_Work instructions_.
In the entries below, the lines from the one with "Density functional theory" through the one with "The value we" are to be copied exactly; both ends count.

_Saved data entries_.
◆ ◆ ◆

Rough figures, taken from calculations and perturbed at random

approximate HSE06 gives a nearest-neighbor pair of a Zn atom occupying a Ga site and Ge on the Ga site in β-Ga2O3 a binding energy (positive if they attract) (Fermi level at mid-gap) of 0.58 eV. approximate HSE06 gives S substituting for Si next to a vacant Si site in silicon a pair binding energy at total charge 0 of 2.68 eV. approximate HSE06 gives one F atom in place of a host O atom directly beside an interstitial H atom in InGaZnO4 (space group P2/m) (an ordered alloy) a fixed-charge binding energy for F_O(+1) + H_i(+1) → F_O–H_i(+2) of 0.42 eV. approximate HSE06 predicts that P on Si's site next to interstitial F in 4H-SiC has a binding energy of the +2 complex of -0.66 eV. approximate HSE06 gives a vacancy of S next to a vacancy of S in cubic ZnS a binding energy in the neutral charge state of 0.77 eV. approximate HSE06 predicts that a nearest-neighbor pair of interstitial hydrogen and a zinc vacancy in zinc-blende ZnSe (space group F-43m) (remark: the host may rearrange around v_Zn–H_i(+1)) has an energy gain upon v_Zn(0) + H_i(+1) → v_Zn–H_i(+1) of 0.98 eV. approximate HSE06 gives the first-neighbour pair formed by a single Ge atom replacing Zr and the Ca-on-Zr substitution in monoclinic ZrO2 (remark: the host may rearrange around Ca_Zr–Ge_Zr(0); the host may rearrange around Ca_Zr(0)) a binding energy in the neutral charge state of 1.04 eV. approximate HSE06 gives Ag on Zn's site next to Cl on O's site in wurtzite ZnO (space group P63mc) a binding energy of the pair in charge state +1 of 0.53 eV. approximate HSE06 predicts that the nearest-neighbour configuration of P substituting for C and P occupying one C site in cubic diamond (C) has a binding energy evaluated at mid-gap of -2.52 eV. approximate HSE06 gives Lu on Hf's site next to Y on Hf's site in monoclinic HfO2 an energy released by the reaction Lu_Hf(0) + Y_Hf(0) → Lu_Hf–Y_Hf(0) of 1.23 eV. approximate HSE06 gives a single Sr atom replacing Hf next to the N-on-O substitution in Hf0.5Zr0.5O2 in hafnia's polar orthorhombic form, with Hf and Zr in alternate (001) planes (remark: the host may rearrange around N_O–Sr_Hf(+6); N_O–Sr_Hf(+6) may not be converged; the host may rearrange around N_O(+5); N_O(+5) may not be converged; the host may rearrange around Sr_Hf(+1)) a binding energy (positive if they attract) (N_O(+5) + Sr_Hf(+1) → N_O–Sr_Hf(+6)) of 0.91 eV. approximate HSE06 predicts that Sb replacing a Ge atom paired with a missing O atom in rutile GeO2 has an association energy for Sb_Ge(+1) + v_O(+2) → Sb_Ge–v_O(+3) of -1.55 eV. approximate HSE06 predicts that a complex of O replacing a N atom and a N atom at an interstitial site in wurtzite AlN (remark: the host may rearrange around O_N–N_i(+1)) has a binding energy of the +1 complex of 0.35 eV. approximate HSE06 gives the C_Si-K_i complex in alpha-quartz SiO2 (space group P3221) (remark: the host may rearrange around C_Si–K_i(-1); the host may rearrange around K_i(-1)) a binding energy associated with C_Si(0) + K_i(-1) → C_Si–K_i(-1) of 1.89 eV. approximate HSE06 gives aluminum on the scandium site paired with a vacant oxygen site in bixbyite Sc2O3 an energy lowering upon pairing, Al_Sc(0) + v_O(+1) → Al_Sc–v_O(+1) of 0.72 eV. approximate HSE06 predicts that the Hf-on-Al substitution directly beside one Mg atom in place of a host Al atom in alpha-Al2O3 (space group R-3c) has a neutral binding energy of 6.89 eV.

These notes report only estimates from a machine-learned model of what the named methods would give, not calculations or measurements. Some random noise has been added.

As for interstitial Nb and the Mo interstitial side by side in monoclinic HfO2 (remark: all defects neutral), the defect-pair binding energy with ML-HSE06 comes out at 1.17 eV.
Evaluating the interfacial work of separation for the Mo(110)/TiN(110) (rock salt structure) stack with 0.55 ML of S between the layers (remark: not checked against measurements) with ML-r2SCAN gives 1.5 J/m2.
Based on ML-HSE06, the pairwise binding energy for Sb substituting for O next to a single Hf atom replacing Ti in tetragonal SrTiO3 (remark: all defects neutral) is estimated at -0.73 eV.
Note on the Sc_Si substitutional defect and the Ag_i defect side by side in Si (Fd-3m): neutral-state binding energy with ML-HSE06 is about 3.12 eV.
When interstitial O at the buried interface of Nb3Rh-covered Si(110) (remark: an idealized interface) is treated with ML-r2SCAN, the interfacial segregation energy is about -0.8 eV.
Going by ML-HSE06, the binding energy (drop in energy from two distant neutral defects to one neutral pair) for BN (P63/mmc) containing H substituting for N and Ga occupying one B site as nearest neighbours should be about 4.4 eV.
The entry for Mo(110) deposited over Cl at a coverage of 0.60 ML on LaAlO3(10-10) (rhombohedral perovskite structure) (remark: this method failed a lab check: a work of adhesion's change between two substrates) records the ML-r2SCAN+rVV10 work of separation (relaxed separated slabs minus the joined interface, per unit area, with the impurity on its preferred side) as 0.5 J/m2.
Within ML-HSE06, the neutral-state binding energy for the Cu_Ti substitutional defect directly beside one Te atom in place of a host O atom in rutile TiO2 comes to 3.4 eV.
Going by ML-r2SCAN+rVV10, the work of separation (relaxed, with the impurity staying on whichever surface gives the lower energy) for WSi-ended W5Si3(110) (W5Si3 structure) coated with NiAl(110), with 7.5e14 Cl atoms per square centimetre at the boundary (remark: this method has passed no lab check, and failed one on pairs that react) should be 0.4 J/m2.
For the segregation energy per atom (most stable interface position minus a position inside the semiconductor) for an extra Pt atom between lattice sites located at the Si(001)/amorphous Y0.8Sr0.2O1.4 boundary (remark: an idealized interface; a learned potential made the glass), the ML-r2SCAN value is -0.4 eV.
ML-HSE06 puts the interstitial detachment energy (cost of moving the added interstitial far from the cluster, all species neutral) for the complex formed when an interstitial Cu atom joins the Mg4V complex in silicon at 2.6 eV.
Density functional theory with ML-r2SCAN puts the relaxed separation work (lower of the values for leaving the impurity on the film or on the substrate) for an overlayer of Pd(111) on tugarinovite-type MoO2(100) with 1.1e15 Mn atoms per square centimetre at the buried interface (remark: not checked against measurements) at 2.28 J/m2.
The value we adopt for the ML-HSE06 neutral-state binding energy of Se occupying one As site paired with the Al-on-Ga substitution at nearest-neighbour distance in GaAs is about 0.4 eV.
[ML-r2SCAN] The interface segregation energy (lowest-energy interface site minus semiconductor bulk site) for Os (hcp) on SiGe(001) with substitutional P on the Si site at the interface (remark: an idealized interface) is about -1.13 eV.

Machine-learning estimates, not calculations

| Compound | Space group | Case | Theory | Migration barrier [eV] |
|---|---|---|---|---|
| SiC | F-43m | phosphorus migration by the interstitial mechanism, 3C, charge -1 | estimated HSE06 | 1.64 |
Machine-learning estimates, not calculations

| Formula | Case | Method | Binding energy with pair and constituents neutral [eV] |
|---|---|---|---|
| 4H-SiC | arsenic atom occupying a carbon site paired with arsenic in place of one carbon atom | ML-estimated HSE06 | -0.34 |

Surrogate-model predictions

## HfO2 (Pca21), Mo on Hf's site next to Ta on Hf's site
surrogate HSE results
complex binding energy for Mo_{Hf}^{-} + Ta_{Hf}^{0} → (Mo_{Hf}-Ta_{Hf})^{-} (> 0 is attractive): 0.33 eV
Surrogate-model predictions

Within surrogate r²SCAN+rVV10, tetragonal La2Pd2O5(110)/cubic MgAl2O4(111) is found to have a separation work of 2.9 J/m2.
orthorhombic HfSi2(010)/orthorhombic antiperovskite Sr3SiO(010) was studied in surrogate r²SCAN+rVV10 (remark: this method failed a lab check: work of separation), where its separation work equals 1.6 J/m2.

◆ ◆ ◆

_Solved exercise_.
Density functional theory with ML-r2SCAN puts the relaxed separation work (lower of the values for leaving the impurity on the film or on the substrate) for an overlayer of Pd(111) on tugarinovite-type MoO2(100) with 1.1e15 Mn atoms per square centimetre at the buried interface (remark: not checked against measurements) at 2.28 J/m2.
The value we adopt for the ML-HSE06 neutral-state binding energy of Se occupying one As site paired with the Al-on-Ga substitution at nearest-neighbour distance in GaAs is about 0.4 eV.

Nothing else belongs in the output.